Exercise objective:
Your answer should consist of the line holding "Ti2Pt9Au & #123" and all lines after it to the end of the material, copied exactly.

Data excerpts:
compound & symmetry & method & result \\
\hline
ScVB4 & P6/mmm & r²SCAN & unscreened Drude plasma energy 3.86 eV; minimum unscreened ħω_p over polarizations 2.85 eV; lowest plasmon energy 22.33 eV; plasmonic figure of merit −ε′/ε″ at 633 nm 0.02; solar energy absorption of an opaque layer 43 %; VLT (10 nm film) 22 % \\
RhCu6Zn & #187 & r²SCAN & unscreened Drude plasma energy 4.48 eV; minimum unscreened ħω_p over polarizations 3.97 eV; plasmonic figure of merit −ε′/ε″ at 633 nm 0.71; solar energy absorption of an opaque layer 29 %; VLT (10 nm film) 24 %; spectral width of the indefinite-permittivity range 0.00 eV \\
BaPd8P4 & #87 & r²SCAN & unscreened Drude plasma energy 3.35 eV; minimum unscreened ħω_p over polarizations 3.28 eV; lowest plasmon energy 13.24 eV; plasmonic figure of merit −ε′/ε″ at 633 nm 0.48; solar energy absorption of an opaque layer 41 %; VLT (10 nm film) 36 % \\
Ti2Pt9Au & #123 & r²SCAN & unscreened Drude plasma energy 4.25 eV; minimum unscreened ħω_p over polarizations 2.96 eV; plasmonic figure of merit −ε′/ε″ at 633 nm 0.02; solar energy absorption of an opaque layer 35 %; VLT (10 nm film) 10 %; spectral width of the indefinite-permittivity range 0.00 eV \\
Nb6SnBi & #200 & r²SCAN & unscreened Drude plasma energy 2.93 eV; lowest plasmon energy 19.39 eV; solar energy absorption of an opaque layer 40 %; VLT (10 nm film) 16 %; mean interband ε″ (800–2500 nm) 45 \\
SrPt5Ge2 & #71 & r²SCAN & unscreened Drude plasma energy 3.93 eV; minimum unscreened ħω_p over polarizations 3.22 eV; lowest plasmon energy 14.63 eV; plasmonic figure of merit −ε′/ε″ at 633 nm 0.05; solar energy absorption of an opaque layer 41 %; VLT (10 nm film) 22 % \\
Sr2InRhO6 & #225 & r²SCAN & unscreened Drude plasma energy 1.43 eV; lowest plasmon energy 0.79 eV; transparency bandwidth above the plasmon resonance 0.35 eV; solar energy absorption of an opaque layer 79 %; VLT (10 nm film) 81 %; mean interband ε″ (800–2500 nm) 1.6 \\
La2RhSi2 & C2/m & r²SCAN & unscreened Drude plasma energy 2.58 eV; minimum unscreened ħω_p over polarizations 1.93 eV; lowest plasmon energy 13.55 eV; solar energy absorption of an opaque layer 49 %; VLT (10 nm film) 32 %; spectral width of the indefinite-permittivity range 0.00 eV \\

Output for this exercise:
Ti2Pt9Au & #123 & r²SCAN & unscreened Drude plasma energy 4.25 eV; minimum unscreened ħω_p over polarizations 2.96 eV; plasmonic figure of merit −ε′/ε″ at 633 nm 0.02; solar energy absorption of an opaque layer 35 %; VLT (10 nm film) 10 %; spectral width of the indefinite-permittivity range 0.00 eV \\
Nb6SnBi & #200 & r²SCAN & unscreened Drude plasma energy 2.93 eV; lowest plasmon energy 19.39 eV; solar energy absorption of an opaque layer 40 %; VLT (10 nm film) 16 %; mean interband ε″ (800–2500 nm) 45 \\
SrPt5Ge2 & #71 & r²SCAN & unscreened Drude plasma energy 3.93 eV; minimum unscreened ħω_p over polarizations 3.22 eV; lowest plasmon energy 14.63 eV; plasmonic figure of merit −ε′/ε″ at 633 nm 0.05; solar energy absorption of an opaque layer 41 %; VLT (10 nm film) 22 % \\
Sr2InRhO6 & #225 & r²SCAN & unscreened Drude plasma energy 1.43 eV; lowest plasmon energy 0.79 eV; transparency bandwidth above the plasmon resonance 0.35 eV; solar energy absorption of an opaque layer 79 %; VLT (10 nm film) 81 %; mean interband ε″ (800–2500 nm) 1.6 \\
La2RhSi2 & C2/m & r²SCAN & unscreened Drude plasma energy 2.58 eV; minimum unscreened ħω_p over polarizations 1.93 eV; lowest plasmon energy 13.55 eV; solar energy absorption of an opaque layer 49 %; VLT (10 nm film) 32 %; spectral width of the indefinite-permittivity range 0.00 eV \\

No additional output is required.